__What the exercise asks__: Give the number of lines that contain "strained" in the listing, and write nothing else.
┌──
Relaxed structures: Pnma Ni2Ge(001) on Immm LiC(101)

4 cells of Ni2Ge(001) on 5 of LiC(101), with [1-10] along [10-1]; the film is strained by +2.5% and −1.6% in the plane and −0.4% along its normal. The learned potential PET-MAD placed the film on the substrate, for up to three pairs of terminations. DFT then relaxed up to 6 Å on each side of the interface, with the rest of the substrate held and the rest of the film rigid, and the same atoms of each slab alone.

The interface (70 C, 32 Ge, 70 Li and 64 Ni atoms), relaxed in r2SCAN+rVV10:
236
Lattice="-5.1382 3.8507 0 -9.7836 -7.7014 0 0 0 48" pbc="T T F"
Li -13.32 -5.049 7.17
Li -9.308 -5.049 7.17
Li -10.434 -1.198 7.17
Li -6.422 -1.198 7.17
Li -2.41 -1.198 7.17
C -11.271 -5.802 7.692
C -13.149 -2.948 7.694
C -9.137 -2.948 7.694
C -5.125 -2.948 7.694
C -12.398 -1.951 7.692
C -8.386 -1.951 7.692
C -4.374 -1.951 7.692
C -6.251 0.903 7.694
C -2.239 0.903 7.694
C -5.5 1.899 7.692
Li -9.948 -7.573 8.406
Li -11.074 -3.722 8.406
Li -7.062 -3.722 8.406
Li -8.188 0.128 8.406
Li -4.176 0.128 8.406
Li -12.918 -2.347 9.955
Li -8.906 -2.347 9.955
Li -4.894 -2.347 9.955
Li -6.02 1.503 9.955
Li -2.008 1.503 9.955
C -9.697 -6.984 10.68
C -11.573 -4.129 10.68
C -7.561 -4.129 10.68
C -10.823 -3.133 10.68
C -6.811 -3.133 10.68
C -8.688 -0.279 10.68
C -4.676 -0.279 10.68
C -0.664 -0.279 10.68
C -7.937 0.717 10.68
C -3.925 0.717 10.68
Li -13.485 -4.925 11.389
Li -9.473 -4.925 11.389
Li -10.599 -1.074 11.389
Li -6.587 -1.074 11.389
Li -2.575 -1.074 11.389
Li -11.321 -3.543 12.93
Li -7.309 -3.543 12.93
Li -8.435 0.308 12.93
Li -4.423 0.308 12.93
Li -0.411 0.308 12.93
C -9.973 -5.335 13.641
C -13.235 -4.333 13.641
C -9.223 -4.333 13.641
C -11.1 -1.484 13.641
C -7.087 -1.484 13.641
C -3.075 -1.484 13.641
C -10.349 -0.482 13.641
C -6.337 -0.482 13.641
C -2.325 -0.482 13.641
C -4.202 2.367 13.641
Li -7.875 -6.125 14.352
Li -9.002 -2.274 14.352
Li -4.989 -2.274 14.352
Li -6.116 1.577 14.352
Li -2.104 1.577 14.352
Li -9.722 -4.741 15.903
Li -10.848 -0.89 15.903
Li -6.836 -0.89 15.903
Li -2.824 -0.89 15.903
Li -3.95 2.96 15.903
C -8.374 -6.533 16.614
C -11.636 -5.531 16.614
C -7.624 -5.531 16.614
C -9.501 -2.682 16.614
C -5.489 -2.682 16.614
C -8.75 -1.68 16.614
C -4.738 -1.68 16.614
C -6.615 1.168 16.614
C -2.603 1.168 16.614
C -5.864 2.17 16.614
Li -11.415 -3.472 17.325
Li -7.403 -3.472 17.325
Li -8.529 0.378 17.325
Li -4.517 0.378 17.325
Li -0.505 0.378 17.325
Li -8.123 -5.939 18.876
Li -9.249 -2.089 18.876
Li -5.237 -2.089 18.876
Li -6.363 1.762 18.876
Li -2.351 1.762 18.876
C -10.037 -6.729 19.587
C -11.914 -3.88 19.587
C -7.902 -3.88 19.587
C -11.163 -2.879 19.587
C -7.151 -2.879 19.587
C -9.028 -0.03 19.587
C -5.016 -0.03 19.587
C -1.004 -0.03 19.587
C -8.277 0.972 19.587
C -4.265 0.972 19.587
Li -9.816 -4.671 20.298
Li -10.942 -0.82 20.298
Li -6.93 -0.82 20.298
Li -2.918 -0.82 20.298
Li -4.044 3.031 20.298
Li -11.684 -3.29 21.845
Li -7.63 -3.311 21.831
Li -8.752 0.592 21.854
Li -4.765 0.579 21.885
Li -0.796 0.568 21.898
C -13.585 -4.088 22.528
C -5.526 -4.109 22.51
C -7.369 -1.256 22.49
C -10.337 -5.058 22.591
C -9.565 -4.074 22.55
C -11.447 -1.231 22.586
C -3.429 -1.213 22.649
C -6.656 -0.232 22.571
C -4.569 2.627 22.581
C -2.713 -0.188 22.713
Li -9.284 -2.013 23.129
Li -8.25 -5.894 23.275
Li -5.332 -2.062 23.287
Li -12.25 -5.81 23.373
Li -6.474 1.82 23.375
Li -5.554 -4.322 24.715
Li -7.253 -0.732 24.73
Li -14.086 -4.356 24.788
Li -10.164 -4.43 24.828
Li -3.164 -0.739 25.129
C -9.221 -1.869 25.238
C -8.655 -6.006 25.373
C -5.616 -2.36 25.503
C -12.324 -5.358 25.639
C -7.038 1.37 25.586
C -6.242 2.374 25.574
Li -7.62 -3.251 26.049
Li -12.018 -3.045 26.196
Li -10.56 -6.97 26.254
C -9.636 -2.452 26.294
C -8.892 -5.312 26.421
C -5.892 -1.505 26.431
Li -8.752 0.27 26.418
C -2.803 1.37 26.446
Li -4.956 0.91 26.546
Ni -9.479 -3.93 27.525
Ni -7.02 1.844 27.587
Ni -13.028 -4.893 27.705
Ni -5.694 -3.011 27.72
Ni -10.136 -1.588 28.028
Ni -6.325 -0.577 27.993
Ni -2.713 0.395 28.039
Ni -8.704 -6.305 28.125
Ge -4.125 -1.393 28.62
Ge -5.574 3.493 28.618
Ge -7.906 -2.24 28.725
Ge -11.648 -3.232 28.767
Ni -8.57 0.222 29.031
Ni -10.928 -5.513 29.088
Ni -7.202 -4.495 29.081
Ni -4.912 1.275 29.102
Ni -2.153 -1.375 29.938
Ni -13.417 -4.239 29.999
Ni -9.619 -3.325 29.997
Ni -5.882 -2.323 30.033
Ge -10.337 -0.707 30.288
Ge -6.603 0.233 30.31
Ge -2.892 1.223 30.321
Ge -8.934 -5.533 30.351
Ni -4.392 -0.502 31.015
Ni -0.703 0.466 31.042
Ni -11.867 -2.408 31.055
Ni -8.156 -1.46 31.057
Ni -11.182 -4.836 31.614
Ni -7.456 -3.865 31.608
Ni -3.699 -2.909 31.583
Ni -5.129 1.899 31.62
Ge -13.375 -4.088 32.32
Ge -9.649 -3.116 32.315
Ge -5.901 -2.169 32.332
Ge -2.186 -1.191 32.287
Ni -8.926 -5.701 32.688
Ni -10.338 -0.871 32.661
Ni -6.604 0.069 32.67
Ni -2.874 1.035 32.679
Ni -11.656 -3.046 33.531
Ni -7.925 -2.083 33.531
Ni -4.195 -1.121 33.531
Ni -0.464 -0.158 33.531
Ge -10.938 -5.625 33.906
Ge -7.208 -4.662 33.906
Ge -8.616 0.151 33.906
Ge -4.885 1.114 33.906
Ni -13.136 -4.891 34.602
Ni -9.406 -3.928 34.602
Ni -5.675 -2.965 34.602
Ni -7.083 1.848 34.602
Ni -8.702 -6.335 35.182
Ni -10.11 -1.522 35.182
Ni -6.379 -0.559 35.182
Ni -2.649 0.404 35.182
Ge -11.642 -3.218 35.877
Ge -7.912 -2.256 35.877
Ge -4.182 -1.293 35.877
Ge -0.451 -0.331 35.877
Ni -10.95 -5.442 36.228
Ni -7.219 -4.48 36.228
Ni -8.627 0.334 36.228
Ni -4.896 1.296 36.228
Ni -13.363 -4.249 37.131
Ni -9.633 -3.286 37.131
Ni -5.902 -2.324 37.131
Ni -2.172 -1.361 37.131
Ge -8.937 -5.53 37.48
Ge -10.345 -0.716 37.48
Ge -6.614 0.247 37.48
Ge -2.884 1.209 37.48
Ni -11.882 -2.407 38.157
Ni -8.152 -1.444 38.157
Ni -4.421 -0.481 38.157
Ni -0.691 0.481 38.157
Ni -11.17 -4.826 38.658
Ni -7.439 -3.863 38.658
Ni -3.709 -2.901 38.658
Ni -5.117 1.913 38.658
Ge -13.326 -4.216 39.531
Ge -9.596 -3.253 39.531
Ge -5.865 -2.29 39.531
Ge -2.135 -1.327 39.531
Ni -8.854 -5.774 39.84
Ni -10.261 -0.961 39.84
Ni -6.531 0.002 39.84
Ni -2.801 0.965 39.84
Ni -11.65 -3.029 40.556
Ni -7.92 -2.067 40.556
Ni -4.19 -1.104 40.556
Ni -0.459 -0.141 40.556
Ge -10.92 -5.495 40.997
Ge -7.189 -4.532 40.997
Ge -8.597 0.281 40.997
Ge -4.867 1.244 40.997

The strained slab of Pnma Ni2Ge(001) alone (32 Ge and 64 Ni atoms), relaxed in r2SCAN+rVV10:
96
Lattice="-5.1382 3.8507 0 -9.7836 -7.7014 0 0 0 26.88" pbc="T T F"
Ni -13.163 -4.952 6.871
Ni -9.433 -3.992 6.879
Ni -5.698 -3.029 6.873
Ni -7.112 1.783 6.875
Ni -8.766 -6.284 7.227
Ni -10.144 -1.464 7.224
Ni -6.439 -0.507 7.228
Ni -2.687 0.463 7.226
Ge -11.686 -3.191 7.412
Ge -7.945 -2.256 7.44
Ge -4.223 -1.268 7.42
Ge -0.487 -0.33 7.439
Ni -11.025 -5.399 8.088
Ni -7.278 -4.473 8.072
Ni -8.698 0.373 8.088
Ni -4.958 1.308 8.075
Ni -13.455 -4.171 9.062
Ni -9.747 -3.203 9.064
Ni -5.997 -2.248 9.062
Ni -2.277 -1.28 9.063
Ge -9.02 -5.448 9.356
Ge -10.425 -0.644 9.359
Ge -6.696 0.324 9.359
Ge -2.964 1.282 9.36
Ni -11.959 -2.36 10.062
Ni -8.221 -1.4 10.052
Ni -4.494 -0.437 10.058
Ni -0.758 0.527 10.051
Ni -11.256 -4.773 10.613
Ni -7.525 -3.811 10.607
Ni -3.794 -2.849 10.613
Ni -5.201 1.964 10.608
Ge -13.459 -4.002 11.348
Ge -9.726 -3.04 11.35
Ge -5.997 -2.078 11.349
Ge -2.265 -1.114 11.349
Ni -9.008 -5.612 11.706
Ni -10.416 -0.8 11.707
Ni -6.685 0.162 11.707
Ni -2.955 1.125 11.708
Ni -11.74 -2.956 12.553
Ni -8.009 -1.994 12.553
Ni -4.279 -1.031 12.553
Ni -0.549 -0.068 12.553
Ge -11.023 -5.535 12.929
Ge -7.292 -4.572 12.929
Ge -8.7 0.241 12.929
Ge -4.97 1.204 12.929
Ni -13.22 -4.801 13.624
Ni -9.49 -3.838 13.624
Ni -5.76 -2.876 13.624
Ni -7.167 1.938 13.624
Ni -8.786 -6.245 14.204
Ni -10.194 -1.432 14.204
Ni -6.463 -0.469 14.204
Ni -2.733 0.493 14.204
Ge -11.727 -3.129 14.9
Ge -7.996 -2.166 14.9
Ge -4.266 -1.204 14.9
Ge -0.535 -0.241 14.9
Ni -11.034 -5.353 15.251
Ni -7.303 -4.39 15.251
Ni -8.711 0.423 15.251
Ni -4.981 1.386 15.251
Ni -13.447 -4.159 16.153
Ni -9.717 -3.197 16.153
Ni -5.986 -2.234 16.153
Ni -2.256 -1.272 16.153
Ge -9.021 -5.44 16.503
Ge -10.429 -0.627 16.503
Ge -6.699 0.336 16.503
Ge -2.968 1.299 16.503
Ni -11.966 -2.317 17.18
Ni -8.236 -1.354 17.18
Ni -4.506 -0.392 17.18
Ni -0.775 0.571 17.18
Ni -11.254 -4.736 17.68
Ni -7.524 -3.774 17.68
Ni -3.793 -2.811 17.68
Ni -5.201 2.002 17.68
Ge -13.411 -4.126 18.553
Ge -9.68 -3.163 18.553
Ge -5.95 -2.201 18.553
Ge -2.219 -1.238 18.553
Ni -8.938 -5.684 18.862
Ni -10.346 -0.871 18.862
Ni -6.615 0.092 18.862
Ni -2.885 1.054 18.862
Ni -11.735 -2.94 19.579
Ni -8.004 -1.977 19.579
Ni -4.274 -1.014 19.579
Ni -0.543 -0.051 19.579
Ge -11.004 -5.406 20.02
Ge -7.274 -4.443 20.02
Ge -8.681 0.37 20.02
Ge -4.951 1.333 20.02

The interface (70 C, 32 Ge, 70 Li and 64 Ni atoms), relaxed in r2SCAN+rVV10:
236
Lattice="-5.1382 3.8507 0 -9.7836 -7.7014 0 0 0 48" pbc="T T F"
Li -13.32 -5.049 7.104
Li -9.308 -5.049 7.104
Li -10.434 -1.198 7.104
Li -6.422 -1.198 7.104
Li -2.41 -1.198 7.104
C -11.271 -5.802 7.625
C -13.149 -2.948 7.627
C -9.137 -2.948 7.627
C -5.125 -2.948 7.627
C -12.398 -1.951 7.625
C -8.386 -1.951 7.625
C -4.374 -1.951 7.625
C -6.251 0.903 7.627
C -2.239 0.903 7.627
C -5.5 1.899 7.625
Li -9.948 -7.573 8.339
Li -11.074 -3.722 8.339
Li -7.062 -3.722 8.339
Li -8.188 0.128 8.339
Li -4.176 0.128 8.339
Li -12.918 -2.347 9.889
Li -8.906 -2.347 9.889
Li -4.894 -2.347 9.889
Li -6.02 1.503 9.889
Li -2.008 1.503 9.889
C -9.697 -6.984 10.613
C -11.573 -4.129 10.613
C -7.561 -4.129 10.613
C -10.823 -3.133 10.613
C -6.811 -3.133 10.613
C -8.688 -0.279 10.613
C -4.676 -0.279 10.613
C -0.664 -0.279 10.613
C -7.937 0.717 10.613
C -3.925 0.717 10.613
Li -13.485 -4.925 11.322
Li -9.473 -4.925 11.322
Li -10.599 -1.074 11.322
Li -6.587 -1.074 11.322
Li -2.575 -1.074 11.322
Li -11.321 -3.543 12.864
Li -7.309 -3.543 12.864
Li -8.435 0.308 12.864
Li -4.423 0.308 12.864
Li -0.411 0.308 12.864
C -9.973 -5.335 13.575
C -13.235 -4.333 13.575
C -9.223 -4.333 13.575
C -11.1 -1.484 13.575
C -7.087 -1.484 13.575
C -3.075 -1.484 13.575
C -10.349 -0.482 13.575
C -6.337 -0.482 13.575
C -2.325 -0.482 13.575
C -4.202 2.367 13.575
Li -7.875 -6.125 14.286
Li -9.002 -2.274 14.286
Li -4.989 -2.274 14.286
Li -6.116 1.577 14.286
Li -2.104 1.577 14.286
Li -9.722 -4.741 15.836
Li -10.848 -0.89 15.836
Li -6.836 -0.89 15.836
Li -2.824 -0.89 15.836
Li -3.95 2.96 15.836
C -8.374 -6.533 16.547
C -11.636 -5.531 16.547
C -7.624 -5.531 16.547
C -9.501 -2.682 16.547
C -5.489 -2.682 16.547
C -8.75 -1.68 16.547
C -4.738 -1.68 16.547
C -6.615 1.168 16.547
C -2.603 1.168 16.547
C -5.864 2.17 16.547
Li -11.415 -3.472 17.258
Li -7.403 -3.472 17.258
Li -8.529 0.378 17.258
Li -4.517 0.378 17.258
Li -0.505 0.378 17.258
Li -8.123 -5.939 18.809
Li -9.249 -2.089 18.809
Li -5.237 -2.089 18.809
Li -6.363 1.762 18.809
Li -2.351 1.762 18.809
C -10.037 -6.729 19.52
C -11.914 -3.88 19.52
C -7.902 -3.88 19.52
C -11.163 -2.879 19.52
C -7.151 -2.879 19.52
C -9.028 -0.03 19.52
C -5.016 -0.03 19.52
C -1.004 -0.03 19.52
C -8.277 0.972 19.52
C -4.265 0.972 19.52
Li -9.816 -4.671 20.231
Li -10.942 -0.82 20.231
Li -6.93 -0.82 20.231
Li -2.918 -0.82 20.231
Li -4.044 3.031 20.231
Li -10.538 -7.115 21.806
Li -11.699 -3.261 21.803
Li -7.668 -3.29 21.755
Li -8.764 0.562 21.755
Li -4.742 0.593 21.774
C -7.418 -1.219 22.41
C -3.356 -1.242 22.433
C -6.659 -0.226 22.448
C -10.353 -5.064 22.532
C -9.589 -4.077 22.459
C -5.568 -4.045 22.469
C -11.469 -1.184 22.506
C -2.643 -0.22 22.521
C -4.545 2.643 22.545
C -13.601 -4.041 22.567
Li -5.293 -1.964 23.05
Li -9.364 -2 23.086
Li -6.44 1.801 23.233
Li -8.237 -5.804 23.282
Li -2.481 1.827 23.281
Li -7.142 -0.68 24.613
Li -10.196 -4.451 24.732
Li -3.233 -0.789 24.693
Li -14.146 -4.428 24.839
Li -5.993 -4.384 24.787
C -5.225 -1.818 25.166
C -9.017 -1.536 25.228
C -9.926 -2.392 25.318
C -3.075 1.371 25.528
C -8.816 -6.081 25.595
C -12.148 -5.271 25.566
C -8.05 -5.061 25.611
C -6.939 1.31 25.562
C -6.273 2.388 25.623
Li -11.827 -3.148 26.133
Li -10.707 -6.983 26.195
Li -7.812 -3.051 26.249
C -5.518 -2.496 26.191
Li -4.907 0.475 26.155
Li -8.742 0.338 26.256
Ni -8.899 -5.065 27.56
Ni -2.958 1.991 27.572
Ni -6.802 1.313 27.663
Ni -5.688 -3.27 27.845
Ge -9.851 -2.667 28.107
Ge -6.412 -1.105 28.066
Ge -13.659 -3.559 28.179
Ge -2.527 -0.42 28.182
Ni -8.593 -0.754 28.834
Ni -10.662 -6.552 28.914
Ni -11.964 -1.733 28.863
Ni -4.679 0.254 28.894
Ni -7.758 -3.119 29.238
Ni -11.459 -4.102 29.252
Ni -3.889 -2.118 29.318
Ni -5.409 2.658 29.385
Ge -9.214 -4.872 29.921
Ge -6.913 0.883 30.011
Ge -3.179 1.886 29.966
Ge -5.494 -3.904 30.052
Ni -6.191 -1.405 30.407
Ni -13.687 -3.238 30.506
Ni -9.944 -2.323 30.474
Ni -2.507 -0.303 30.531
Ni -10.946 -5.881 31.292
Ni -7.239 -4.966 31.277
Ni -8.594 -0.173 31.292
Ni -4.894 0.807 31.301
Ge -11.651 -3.369 31.637
Ge -7.913 -2.418 31.637
Ge -4.193 -1.438 31.654
Ge -5.615 3.406 31.672
Ni -13.195 -5.061 32.336
Ni -9.452 -4.105 32.337
Ni -5.729 -3.144 32.338
Ni -7.139 1.684 32.346
Ni -10.162 -1.689 32.946
Ni -6.427 -0.737 32.927
Ni -8.754 -6.497 32.964
Ni -2.701 0.244 32.982
Ge -10.947 -5.768 33.631
Ge -7.217 -4.806 33.631
Ge -8.624 0.008 33.631
Ge -4.894 0.97 33.631
Ni -11.638 -3.533 34.006
Ni -7.907 -2.571 34.006
Ni -4.177 -1.608 34.006
Ni -5.584 3.205 34.006
Ni -9.229 -4.733 34.853
Ni -5.499 -3.77 34.853
Ni -6.907 1.043 34.853
Ni -3.176 2.006 34.853
Ge -13.65 -3.461 35.228
Ge -9.92 -2.498 35.228
Ge -6.189 -1.536 35.228
Ge -2.459 -0.573 35.228
Ni -10.71 -6.578 35.924
Ni -12.117 -1.764 35.924
Ni -8.387 -0.802 35.924
Ni -4.657 0.161 35.924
└──
__Answer__: 2